WORK INSTRUCTIONS: Everything in the listing below needs to be returned word for word.
MATERIAL FOR THIS EXERCISE START
Simulation summary

Q: What does HSE06 hybrid DFT give for double perovskite Ba2MgWO6 in Fm-3m, no. 225?
A: The computed energy band gap is 4.42 eV.

Task: estimate the HSE06+D3 result for WN16S15F48 in Cm, no. 8.
Answer: computed energy band gap 5.56 eV

Experiment gives TiS2 (P-3m1) a band gap of 0.2 eV (approximate, degenerate semiconductor).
MATERIAL FOR THIS EXERCISE END
YOUR SOLUTION:
Simulation summary

Q: What does HSE06 hybrid DFT give for double perovskite Ba2MgWO6 in Fm-3m, no. 225?
A: The computed energy band gap is 4.42 eV.

Task: estimate the HSE06+D3 result for WN16S15F48 in Cm, no. 8.
Answer: computed energy band gap 5.56 eV

Experiment gives TiS2 (P-3m1) a band gap of 0.2 eV (approximate, degenerate semiconductor).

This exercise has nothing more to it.